What is required =>
Return the line containing "Ag4SeO5 (C2/c), (100) surface" and all lines after it exactly; stop at the end of the material.

Provided data =>
Values estimated by a neural network for possibly hypothetical materials

HfLuSiOx glass (Hf:Lu:Si = 70:17:13)
functional: ML-r2SCAN meta-GGA
remark: a learned potential made the glass
total dielectric constant (electronic + ionic): 15.9

Ag4SeO5 (C2/c), (100) surface
functional: ML-r2SCAN meta-GGA
ionisation energy: 5.66 eV

Y7Ti7Bi2O24 (P-1, #2), neutral O-site vacancy, O-rich
functional: ML-r²SCAN+U
E_f: 5.85 eV

In0.875Ga0.125As/In0.25Ga0.75Sb on InP(001)
functional: ML-HSE06 + SOC
remark: this method failed a lab check
conduction band offset of In0.25Ga0.75Sb with respect to In0.875Ga0.125As: 0.87 eV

Answer space =>
Ag4SeO5 (C2/c), (100) surface
functional: ML-r2SCAN meta-GGA
ionisation energy: 5.66 eV

Y7Ti7Bi2O24 (P-1, #2), neutral O-site vacancy, O-rich
functional: ML-r²SCAN+U
E_f: 5.85 eV

In0.875Ga0.125As/In0.25Ga0.75Sb on InP(001)
functional: ML-HSE06 + SOC
remark: this method failed a lab check
conduction band offset of In0.25Ga0.75Sb with respect to In0.875Ga0.125As: 0.87 eV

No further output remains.